| WHAT YOU HAVE TO DO |
The response must contain all of the entries, each one repeated exactly.

Stored data entries
DFT results

Calculations on gaseous Te(NCO)2⁺ (doublet, cation of: bis(isocyanato)tellurium) with ωB97X-D3(BJ) yield a zero-point energy of 0.732 eV, a lowest harmonic wavenumber of 58 cm-1 and a highest harmonic wavenumber of 2377 cm-1.
Calculations on AlN, layered hexagonal, buckling suppressed by constraint, Zr dopant on 6.25% and compensating V_cation on 2.08% of cation sites (stress-free, Al44Zr3N48 SQS supercell, one configuration) with HSE06 on r²SCAN+rVV10 geometries (remark: not checked against measurements) yield an energy relative to the wurtzite phase of 152.7 meV per formula unit.
With r²SCAN+rVV10, we obtain for the etch step (*Si)Si(OH)3 + H2O(g) → *SiH + Si(OH)4(g) (H2O breaking the last Si-Si back bond) on Si(111) with one H on each top Si atom (1.15 nm² supercell) (remark: the reference surface relaxed to a lower form) a zero-point correction to the activation barrier (from the adsorbed state) of -0.02 eV, a zero-point correction to the transition-state energy (relative to the separated reactants) of 0.09 eV, a zero-point correction to the adsorption energy before reaction of 0.11 eV and a zero-point correction to the reaction energy (from the separated reactants to the separated products) of 0.00 eV.
Calculations on an isolated neutral N–I atom pair (lowest potential curve found, separated-atom asymptote set to zero) with scalar-relativistic MP2 (remark: not checked against measurements) yield an interaction energy (0.2 Å apart) of 6939.5 eV, an interaction energy (0.25 Å apart) of 4289.3 eV, an interaction energy (0.3 Å apart) of 2824.2 eV, an interaction energy (0.45 Å apart) of 1052.0 eV, an interaction energy (0.5 Å apart) of 781.4 eV and an interaction energy (0.6 Å apart) of 445.2 eV.
Calculations on a substitutional Ni impurity at the Y site (Ni_Y) in C-type yttrium(III) oxide (8a site, CN = 6 (O), d_avg = 2.28 Å) with r2SCAN meta-GGA (remark: this charge state isn't settled) yield a distance from the Ni atom to its nearest neighbour, O (charge +3) of 1.87 Å, a displacement of the Ni atom from the lattice site (charge +3) of 0.29 Å, a distance from the Ni atom to its nearest neighbour, O (charge -1) of 2.20 Å, a displacement of the Ni atom from the lattice site (charge -1) of 0.03 Å, a distance from the Ni atom to its nearest neighbour, O (charge -2) of 1.87 Å and a displacement of the Ni atom from the lattice site (charge -2) of 1.08 Å.
Calculations on an m-ZrO2 (011) slab in vacuum (P21/c, 8 cation layers) (+1.5% in-plane biaxial strain, unpassivated) with one-shot HSE06 on r²SCAN+rVV10 orbitals and geometries (remark: this method missed its lab check; the k-mesh can miss a band edge) yield an ionisation energy (from the bulk band edge, mean of both faces) of 6.89 eV.
With r²SCAN-D4//ωB97X-D3(BJ), we obtain for gaseous Te(OMe) (name: methoxotellurium) (remark: not checked against measurements) a vertical ionization energy of 8.33 eV, an adiabatic ionization energy of 8.24 eV, a vertical electron affinity of 1.63 eV, an adiabatic electron affinity of 1.81 eV and an anion vertical detachment energy of 1.84 eV.
Calculations on the aqueous cleavage of the Si-Ge bond of Si(GeH3)(OH)2-GeH3 (a cluster model of SiGe) by HCl (3 further explicit waters, etchant at 1 mol/L, its parts already together, direct path with no adduct) with ωB97M-V/SMD//B3LYP-D4 (remark: this method missed its lab check; the change with temperature is unreliable; ωB97M-V's barriers for Ge and SiGe are far above those from measured etch rates) yield a Gibbs energy barrier at 80 °C (largest rise from the reactants or any minimum reached first) of 104.8 kJ/mol and a log10 of the Eyring rate per bond in s⁻¹ (80 °C, 1 mol/L of preassociated etchant) of -2.6.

DFT results

At the r²SCAN level, 121Sb Mössbauer spectroscopy of Ti₂Co₂BiSb (No. 6) shows an average Mössbauer isomer shift (IS) referenced to InSb of 3.03 mm/s.

At the r²SCAN level, Ca₃Au₈Sb (No. 160) shows a ρλ figure of merit along the worst transport axis of 38.7 ×10⁻¹⁶ Ω m².

At the r²SCAN with spin–orbit coupling level, C₆H₁₆F₄N₂Si (No. 4) shows a spin splitting of the valence band of 0.00 meV and an energy separation of the spin-split conduction bands of 0.00 meV.

According to r²SCAN, SrY₂GeN₄ (No. 63) has a principal EFG component V_zz at the Sr site of 3.22 ×10²¹ V/m², a η of the EFG at Sr of 0.71, a magnitude of e²qQ/h at the Sr site of 23.7 MHz, a max. NQR freq. (Sr) of 3.79 MHz, a principal EFG component V_zz at the Y site of 4.94 ×10²¹ V/m² and a η of the EFG at Y of 0.23.

At the r²SCAN level, Ca8Rh4B (Fd-3m) shows a magnetization M of 0.02 Bohr magnetons per atom.

At the r²SCAN level, TaMnFeGa (No. 216) shows a mean atoms-in-molecules (AIM) charge on Ta of 0.58 e, a mean atoms-in-molecules (AIM) charge on Mn of 0.04 e, a mean atoms-in-molecules (AIM) charge on Fe of -0.28 e and a mean atoms-in-molecules (AIM) charge on Ga of -0.34 e.

At the r²SCAN level, Sr₄Pt₂Zn₃ (No. 12) shows an optical reflectivity R at 450 nm of 47 %, an optical reflectivity R at 550 nm of 59 %, an optical reflectivity R at 633 nm of 59 % and an optical reflectivity R at 650 nm of 60 %.

According to r²SCAN+rVV10 shifted to the HSE06 gap, C₁₈H₃₄MnN₄O₁₄ (No. 2) has a zero-frequency electronic refractive index of 1.60, an ε_inf of 2.57, a 589 nm refractive index of 1.62, a Δn(λ → ∞) of 0.247, a birefringence value (Δn) at λ = 589 nm of 0.269 and a V_d of 39.

At the r²SCAN+rVV10 shifted to the HSE06 gap level, In₂UBr₄F₂ (No. 12) shows a zero-frequency electronic refractive index of 1.98, an ε_inf of 3.92, a 589 nm refractive index of 2.03, a Δn(λ → ∞) of 0.142, a birefringence value (Δn) at λ = 589 nm of 0.159 and a V_d of 25.

At the r²SCAN+rVV10 level, YSc₂In₃Te₆ (No. 12) shows an elastic constant C11 of 66.5 GPa, an elastic constant C12 of 17.3 GPa, an elastic constant C13 of 23.0 GPa, an elastic constant C22 of 66.9 GPa, an elastic constant C23 of 22.9 GPa and an elastic constant C33 of 58.0 GPa.

According to r²SCAN, NbAuAl (I4mm) has an unscreened Drude plasma energy of 4.13 eV, a smallest eigenvalue of the unscreened plasma frequency tensor of 2.84 eV, a lowest volume plasmon energy E_p of 16.82 eV, a solar-weighted absorptance of an optically thick sample of 43 %, a luminous transmittance T_lum for a 10 nm thin film of 21 % and a spectral width of the hyperbolic regime of 0.00 eV.

According to r²SCAN with spin–orbit coupling, bismuthyl nitrate (No. 39) has a spin splitting of the valence band of 0.00 meV and an energy separation of the spin-split conduction bands of 54 meV.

| SOLUTION |
DFT results

Calculations on gaseous Te(NCO)2⁺ (doublet, cation of: bis(isocyanato)tellurium) with ωB97X-D3(BJ) yield a zero-point energy of 0.732 eV, a lowest harmonic wavenumber of 58 cm-1 and a highest harmonic wavenumber of 2377 cm-1.
Calculations on AlN, layered hexagonal, buckling suppressed by constraint, Zr dopant on 6.25% and compensating V_cation on 2.08% of cation sites (stress-free, Al44Zr3N48 SQS supercell, one configuration) with HSE06 on r²SCAN+rVV10 geometries (remark: not checked against measurements) yield an energy relative to the wurtzite phase of 152.7 meV per formula unit.
With r²SCAN+rVV10, we obtain for the etch step (*Si)Si(OH)3 + H2O(g) → *SiH + Si(OH)4(g) (H2O breaking the last Si-Si back bond) on Si(111) with one H on each top Si atom (1.15 nm² supercell) (remark: the reference surface relaxed to a lower form) a zero-point correction to the activation barrier (from the adsorbed state) of -0.02 eV, a zero-point correction to the transition-state energy (relative to the separated reactants) of 0.09 eV, a zero-point correction to the adsorption energy before reaction of 0.11 eV and a zero-point correction to the reaction energy (from the separated reactants to the separated products) of 0.00 eV.
Calculations on an isolated neutral N–I atom pair (lowest potential curve found, separated-atom asymptote set to zero) with scalar-relativistic MP2 (remark: not checked against measurements) yield an interaction energy (0.2 Å apart) of 6939.5 eV, an interaction energy (0.25 Å apart) of 4289.3 eV, an interaction energy (0.3 Å apart) of 2824.2 eV, an interaction energy (0.45 Å apart) of 1052.0 eV, an interaction energy (0.5 Å apart) of 781.4 eV and an interaction energy (0.6 Å apart) of 445.2 eV.
Calculations on a substitutional Ni impurity at the Y site (Ni_Y) in C-type yttrium(III) oxide (8a site, CN = 6 (O), d_avg = 2.28 Å) with r2SCAN meta-GGA (remark: this charge state isn't settled) yield a distance from the Ni atom to its nearest neighbour, O (charge +3) of 1.87 Å, a displacement of the Ni atom from the lattice site (charge +3) of 0.29 Å, a distance from the Ni atom to its nearest neighbour, O (charge -1) of 2.20 Å, a displacement of the Ni atom from the lattice site (charge -1) of 0.03 Å, a distance from the Ni atom to its nearest neighbour, O (charge -2) of 1.87 Å and a displacement of the Ni atom from the lattice site (charge -2) of 1.08 Å.
Calculations on an m-ZrO2 (011) slab in vacuum (P21/c, 8 cation layers) (+1.5% in-plane biaxial strain, unpassivated) with one-shot HSE06 on r²SCAN+rVV10 orbitals and geometries (remark: this method missed its lab check; the k-mesh can miss a band edge) yield an ionisation energy (from the bulk band edge, mean of both faces) of 6.89 eV.
With r²SCAN-D4//ωB97X-D3(BJ), we obtain for gaseous Te(OMe) (name: methoxotellurium) (remark: not checked against measurements) a vertical ionization energy of 8.33 eV, an adiabatic ionization energy of 8.24 eV, a vertical electron affinity of 1.63 eV, an adiabatic electron affinity of 1.81 eV and an anion vertical detachment energy of 1.84 eV.
Calculations on the aqueous cleavage of the Si-Ge bond of Si(GeH3)(OH)2-GeH3 (a cluster model of SiGe) by HCl (3 further explicit waters, etchant at 1 mol/L, its parts already together, direct path with no adduct) with ωB97M-V/SMD//B3LYP-D4 (remark: this method missed its lab check; the change with temperature is unreliable; ωB97M-V's barriers for Ge and SiGe are far above those from measured etch rates) yield a Gibbs energy barrier at 80 °C (largest rise from the reactants or any minimum reached first) of 104.8 kJ/mol and a log10 of the Eyring rate per bond in s⁻¹ (80 °C, 1 mol/L of preassociated etchant) of -2.6.

DFT results

At the r²SCAN level, 121Sb Mössbauer spectroscopy of Ti₂Co₂BiSb (No. 6) shows an average Mössbauer isomer shift (IS) referenced to InSb of 3.03 mm/s.

At the r²SCAN level, Ca₃Au₈Sb (No. 160) shows a ρλ figure of merit along the worst transport axis of 38.7 ×10⁻¹⁶ Ω m².

At the r²SCAN with spin–orbit coupling level, C₆H₁₆F₄N₂Si (No. 4) shows a spin splitting of the valence band of 0.00 meV and an energy separation of the spin-split conduction bands of 0.00 meV.

According to r²SCAN, SrY₂GeN₄ (No. 63) has a principal EFG component V_zz at the Sr site of 3.22 ×10²¹ V/m², a η of the EFG at Sr of 0.71, a magnitude of e²qQ/h at the Sr site of 23.7 MHz, a max. NQR freq. (Sr) of 3.79 MHz, a principal EFG component V_zz at the Y site of 4.94 ×10²¹ V/m² and a η of the EFG at Y of 0.23.

At the r²SCAN level, Ca8Rh4B (Fd-3m) shows a magnetization M of 0.02 Bohr magnetons per atom.

At the r²SCAN level, TaMnFeGa (No. 216) shows a mean atoms-in-molecules (AIM) charge on Ta of 0.58 e, a mean atoms-in-molecules (AIM) charge on Mn of 0.04 e, a mean atoms-in-molecules (AIM) charge on Fe of -0.28 e and a mean atoms-in-molecules (AIM) charge on Ga of -0.34 e.

At the r²SCAN level, Sr₄Pt₂Zn₃ (No. 12) shows an optical reflectivity R at 450 nm of 47 %, an optical reflectivity R at 550 nm of 59 %, an optical reflectivity R at 633 nm of 59 % and an optical reflectivity R at 650 nm of 60 %.

According to r²SCAN+rVV10 shifted to the HSE06 gap, C₁₈H₃₄MnN₄O₁₄ (No. 2) has a zero-frequency electronic refractive index of 1.60, an ε_inf of 2.57, a 589 nm refractive index of 1.62, a Δn(λ → ∞) of 0.247, a birefringence value (Δn) at λ = 589 nm of 0.269 and a V_d of 39.

At the r²SCAN+rVV10 shifted to the HSE06 gap level, In₂UBr₄F₂ (No. 12) shows a zero-frequency electronic refractive index of 1.98, an ε_inf of 3.92, a 589 nm refractive index of 2.03, a Δn(λ → ∞) of 0.142, a birefringence value (Δn) at λ = 589 nm of 0.159 and a V_d of 25.

At the r²SCAN+rVV10 level, YSc₂In₃Te₆ (No. 12) shows an elastic constant C11 of 66.5 GPa, an elastic constant C12 of 17.3 GPa, an elastic constant C13 of 23.0 GPa, an elastic constant C22 of 66.9 GPa, an elastic constant C23 of 22.9 GPa and an elastic constant C33 of 58.0 GPa.

According to r²SCAN, NbAuAl (I4mm) has an unscreened Drude plasma energy of 4.13 eV, a smallest eigenvalue of the unscreened plasma frequency tensor of 2.84 eV, a lowest volume plasmon energy E_p of 16.82 eV, a solar-weighted absorptance of an optically thick sample of 43 %, a luminous transmittance T_lum for a 10 nm thin film of 21 % and a spectral width of the hyperbolic regime of 0.00 eV.

According to r²SCAN with spin–orbit coupling, bismuthyl nitrate (No. 39) has a spin splitting of the valence band of 0.00 meV and an energy separation of the spin-split conduction bands of 54 meV.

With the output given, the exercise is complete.